EXERCISE OBJECTIVE:
Show every line of the records below that contains the word "place".

DATASET EXCERPTS:

Relaxed point defects in Sn3Ge5O12 (R-3)

Each is one defect in a periodic cell, named by the atoms that it adds and removes. Nearby atoms may have rearranged, and its site needn't be the most stable one. Unless it was free, the lattice is the bulk crystal's, which may come from another functional.

N in place of one O atom (Ge20NO47Sn12, atomic moments summing to 0.7 μB), loosely relaxed in r2SCAN+rVV10:
80
Lattice="-4.9002 -8.4875 0 -9.8005 0 0 0 -5.6583 -13.7107" pbc="T T T"
Ge -12.27 -12.741 -13.645
Ge -7.367 -7.049 -13.633
O -13.144 -11.372 -12.693
O -8.233 -11.447 -12.675
O -10.471 -9.886 -12.67
O -5.585 -9.91 -12.666
O -8.246 -8.42 -12.686
O -3.331 -8.363 -12.666
O -3.138 -5.654 -12.686
O -5.772 -12.653 -12.637
O -10.676 -12.575 -12.633
O -5.768 -7.214 -12.627
O -10.663 -7.149 -12.635
N -8.069 -5.647 -12.561
Ge -9.77 -5.653 -11.912
Sn -12.236 -9.896 -11.485
Sn -7.367 -9.923 -11.485
Sn -4.916 -5.64 -11.473
Sn -4.897 -11.355 -9.089
Sn -7.358 -7.069 -9.088
Sn -2.415 -7.063 -9.088
Ge -9.793 -11.321 -8.887
O -11.504 -11.331 -7.919
O -6.662 -11.322 -7.889
O -8.946 -9.84 -7.913
O -4.007 -9.797 -7.927
O -11.361 -8.611 -7.893
O -6.461 -8.618 -7.921
O -9.137 -7.087 -7.912
O -4.211 -7.073 -7.927
O -6.459 -5.548 -7.886
O -1.555 -5.521 -7.912
O -8.891 -4.385 -7.91
O -4.034 -4.31 -7.914
Ge -12.24 -9.918 -6.873
Ge -7.354 -9.907 -6.866
Ge -9.801 -8.501 -6.851
Ge -4.893 -8.493 -6.871
Ge -4.888 -5.656 -6.869
Ge -2.448 -4.24 -6.85
Ge -9.794 -5.666 -6.842
Ge -7.333 -4.251 -6.85
O -10.655 -9.848 -5.81
O -5.795 -9.779 -5.807
O -13.129 -8.633 -5.813
O -8.229 -8.609 -5.832
O -10.478 -7.086 -5.795
O -5.555 -7.069 -5.808
O -8.224 -5.542 -5.793
O -3.328 -5.547 -5.833
O -10.684 -4.364 -5.796
O -5.741 -4.316 -5.806
O -8.026 -2.835 -5.834
O -3.184 -2.828 -5.804
Ge -4.895 -2.833 -4.832
Sn -12.273 -7.088 -4.622
Sn -7.328 -7.097 -4.62
Sn -9.789 -2.812 -4.62
Sn -9.855 -8.5 -2.224
Sn -2.452 -4.251 -2.226
Sn -7.32 -4.216 -2.226
Ge -4.88 -8.483 -2.018
O -8.919 -6.958 -1.075
O -4.059 -6.994 -1.05
O -9.14 -4.248 -1.091
O -4.256 -4.236 -1.088
O -4.009 -1.533 -1.068
O -11.568 -8.485 -0.996
O -6.592 -8.49 -1.037
O -11.387 -5.796 -1.042
O -6.469 -5.783 -1.028
O -6.486 -2.672 -1.035
O -1.571 -2.702 -1.024
O -8.952 -1.478 -1.048
Ge -7.367 -7.079 -0.02
Ge -9.81 -5.66 -0.016
Ge -4.899 -5.645 -0.016
Ge -9.791 -2.835 -0.026
Ge -4.911 -2.822 -0.004
Ge -2.463 -1.409 -0.006

N in place of one O atom (Ge20NO47Sn12, charge +1), loosely relaxed in r2SCAN+rVV10:
80
Lattice="-4.9002 -8.4875 0 -9.8005 0 0 0 -5.6583 -13.7107" pbc="T T T"
Ge -7.422 -12.687 -13.7
Ge -4.941 -11.247 -13.707
Ge -2.515 -7.104 -13.678
Ge -12.234 -12.741 -13.625
Ge -7.328 -7.028 -13.604
Ge -9.791 -5.648 -12.992
O -13.164 -11.365 -12.74
O -8.272 -11.409 -12.674
O -10.508 -9.898 -12.678
O -5.628 -9.877 -12.665
O -8.266 -8.41 -12.734
O -3.366 -8.39 -12.66
O -3.167 -5.645 -12.712
O -10.665 -12.571 -12.635
O -5.815 -12.621 -12.581
O -10.707 -7.165 -12.579
O -5.753 -7.194 -12.62
N -8.054 -5.636 -12.506
Sn -12.268 -9.929 -11.453
Sn -7.416 -9.88 -11.451
Sn -4.907 -5.62 -11.423
Sn -4.892 -11.347 -9.08
Sn -7.352 -7.072 -9.082
Sn -2.418 -7.075 -9.08
Ge -9.788 -11.325 -8.869
O -11.496 -11.333 -7.906
O -6.655 -11.325 -7.875
O -8.939 -9.845 -7.901
O -3.997 -9.798 -7.905
O -11.357 -8.614 -7.875
O -6.456 -8.623 -7.902
O -9.127 -7.092 -7.902
O -4.207 -7.078 -7.905
O -6.454 -5.556 -7.873
O -1.551 -5.529 -7.903
O -8.887 -4.384 -7.902
O -4.031 -4.315 -7.903
Ge -12.232 -9.922 -6.855
Ge -7.348 -9.913 -6.852
Ge -4.888 -8.499 -6.855
Ge -4.884 -5.661 -6.854
Ge -9.794 -8.507 -6.845
Ge -9.788 -5.669 -6.843
Ge -7.327 -4.255 -6.847
Ge -2.443 -4.243 -6.848
O -10.646 -9.853 -5.794
O -5.791 -9.782 -5.785
O -13.124 -8.64 -5.788
O -8.225 -8.614 -5.818
O -10.467 -7.089 -5.782
O -5.546 -7.074 -5.784
O -8.221 -5.544 -5.783
O -3.321 -5.547 -5.821
O -10.68 -4.373 -5.784
O -5.737 -4.322 -5.793
O -8.016 -2.843 -5.82
O -3.179 -2.834 -5.791
Ge -4.888 -2.841 -4.83
Sn -12.259 -7.083 -4.641
Sn -7.333 -7.095 -4.636
Sn -9.781 -2.829 -4.64
Sn -9.879 -8.502 -2.27
Sn -7.322 -4.213 -2.258
Sn -2.471 -4.227 -2.258
Ge -4.911 -8.469 -2.189
O -8.922 -6.949 -1.096
O -11.418 -5.806 -1.064
O -9.174 -4.229 -1.125
O -4.298 -4.237 -1.115
O -6.513 -2.637 -1.052
O -4.007 -1.529 -1.082
O -11.584 -8.476 -1.024
O -6.491 -5.78 -1.026
O -1.591 -2.681 -1.028
O -6.429 -8.479 -0.867
O -4.18 -7.124 -0.935
O -9.074 -1.328 -0.929
Ge -9.835 -5.652 -0.042
Ge -9.829 -2.874 -0.019
Ge -4.935 -2.81 -0.016

N in place of one O atom (Ge40NO95Sn24, charge -1), relaxed in r2SCAN+rVV10:
160
Lattice="0 11.3166 6.8554 9.8005 -5.6583 6.8554 9.8005 5.6583 -6.8554" pbc="T T T"
Ge 9.873 5.666 -4.808
Sn 7.375 4.243 -2.257
Sn 12.229 4.252 -2.259
Sn 9.79 8.454 -2.262
O 5.796 1.54 -1.07
O 10.65 1.48 -1.057
O 15.6 1.529 -1.061
O 13.132 2.701 -1.066
O 10.466 4.233 -1.051
O 5.572 4.256 -1.074
O 15.377 4.25 -1.072
O 8.231 5.789 -1.055
O 10.696 6.944 -1.059
O 5.755 7.015 -1.066
O 12.99 8.481 -1.068
O 10.687 10.008 -1.076
O 8.225 11.183 -1.082
O 10.467 12.729 -1.082
O 3.317 2.69 -1.034
O 8.242 2.708 -1.036
O 13.13 5.776 -1.042
O 8.025 8.481 -1.044
Ge 7.349 1.409 -0.009
Ge 12.244 1.413 -0.012
Ge 17.173 1.41 0.001
Ge 4.894 2.834 -0.017
Ge 9.794 2.82 0.004
Ge 14.702 2.826 -0.02
Ge 4.898 5.67 -0.02
Ge 9.797 5.656 0.004
Ge 14.701 5.666 -0.022
Ge 7.343 7.08 -0.004
Ge 12.257 7.072 -0.006
Ge 7.337 9.899 -0.022
Ge 12.251 9.894 -0.024
Ge 9.797 11.311 -0.031
Ge 9.806 14.151 -0.01
Ge 2.422 1.381 0.08
O 6.661 0.006 1.031
O 16.47 0.002 1.029
O 13.799 1.543 1.05
O 6.479 2.715 1.036
O 11.365 2.707 1.026
O 16.257 2.696 1.048
O 1.565 2.788 1.016
O 14.033 4.254 1.04
O 6.459 5.786 1.02
O 16.26 5.78 1.016
O 4.048 7.016 1.039
O 13.849 7.004 1.042
O 6.605 8.494 1.042
O 11.572 8.485 1.017
O 8.895 10.021 1.034
O 13.838 9.956 1.043
O 6.465 11.195 1.018
O 11.357 11.165 1.041
O 9.123 12.719 1.031
O 11.364 14.197 1.028
O 11.507 0.006 1.05
O 8.941 1.477 1.052
O 18.737 1.522 1.058
O 4.035 1.584 1.078
O 9.123 4.238 1.062
O 4.242 4.271 1.05
O 11.368 5.783 1.056
O 8.906 6.957 1.055
O 8.946 15.452 1.062
N 1.745 0.014 1.168
Ge 9.798 0.003 2.022
Ge 4.898 8.489 2.015
Ge 14.696 8.486 2.012
Sn 4.859 0.029 2.246
Sn 14.715 0.022 2.232
Sn 7.321 4.247 2.224
Sn 12.266 4.228 2.221
Sn 17.134 4.238 2.219
Sn 2.466 4.254 2.229
Sn 9.806 8.513 2.219
Sn 7.373 12.713 2.23
Sn 12.228 12.703 2.233
Sn 7.372 -1.41 4.607
Sn 12.24 -1.444 4.637
Sn 9.788 2.815 4.609
Sn 2.48 7.13 4.641
Sn 7.324 7.107 4.621
Sn 12.274 7.086 4.618
Sn 17.138 7.095 4.615
Sn 4.864 11.295 4.638
Sn 14.711 11.293 4.627
Ge 4.898 2.834 4.817
Ge 14.698 2.83 4.819
Ge 9.795 11.319 4.83
O 10.653 -4.152 5.788
O 8.226 -2.935 5.815
O 10.447 -1.408 5.781
O 13.127 0.121 5.816
O 8.228 0.153 5.783
O 10.695 1.302 5.79
O 5.752 1.358 5.791
O 8.023 2.836 5.813
O 12.988 2.829 5.787
O 5.746 4.316 5.792
O 15.543 4.31 5.791
O 10.689 4.368 5.779
O 3.331 5.546 5.822
O 8.227 5.544 5.784
O 13.136 5.543 5.817
O 5.556 7.067 5.8
O 10.478 7.085 5.785
O 15.362 7.065 5.798
O 3.323 8.643 5.848
O 8.237 8.617 5.822
O 13.138 8.627 5.802
O 18.027 8.598 5.818
O 0.865 9.82 5.795
O 5.804 9.769 5.804
O 10.661 9.842 5.797
O 15.609 9.774 5.812
O 3.158 11.317 5.846
O 8.095 11.313 5.804
O 12.934 11.313 5.825
O 17.901 11.311 5.812
Ge 9.793 0.01 6.848
Ge 7.339 1.426 6.85
Ge 12.255 1.42 6.848
Ge 7.338 4.248 6.838
Ge 12.253 4.24 6.837
Ge 9.798 5.663 6.834
Ge 9.802 8.501 6.844
Ge 9.797 -2.831 6.852
Ge 4.891 5.651 6.858
Ge 14.696 5.652 6.857
Ge 4.895 8.491 6.876
Ge 14.705 8.489 6.867
Ge 7.352 9.908 6.867
Ge 12.246 9.91 6.862
Ge 17.177 9.9 6.876
Ge 2.426 9.949 6.956
O 9.107 -1.398 7.896
O 11.36 0.143 7.906
O 8.903 1.311 7.901
O 6.604 2.838 7.898
O 11.568 2.838 7.871
O 13.838 4.307 7.9
O 8.898 4.374 7.894
O 6.465 5.536 7.878
O 11.363 5.525 7.895
O 4.231 7.052 7.925
O 9.137 7.084 7.9
O 14.017 7.065 7.911
O 6.487 8.594 7.91
O 11.363 8.605 7.88
O 16.264 8.606 7.921
O 8.952 9.838 7.908
O 13.807 9.785 7.918
O 4.044 9.755 7.957
Sn 9.805 2.853 9.083
Sn 7.367 7.052 9.09
Sn 12.227 7.065 9.094
Ge 9.828 5.658 11.711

ANSWER TO THE PROBLEM:
N in place of one O atom (Ge20NO47Sn12, atomic moments summing to 0.7 μB), loosely relaxed in r2SCAN+rVV10:
N in place of one O atom (Ge20NO47Sn12, charge +1), loosely relaxed in r2SCAN+rVV10:
N in place of one O atom (Ge40NO95Sn24, charge -1), relaxed in r2SCAN+rVV10:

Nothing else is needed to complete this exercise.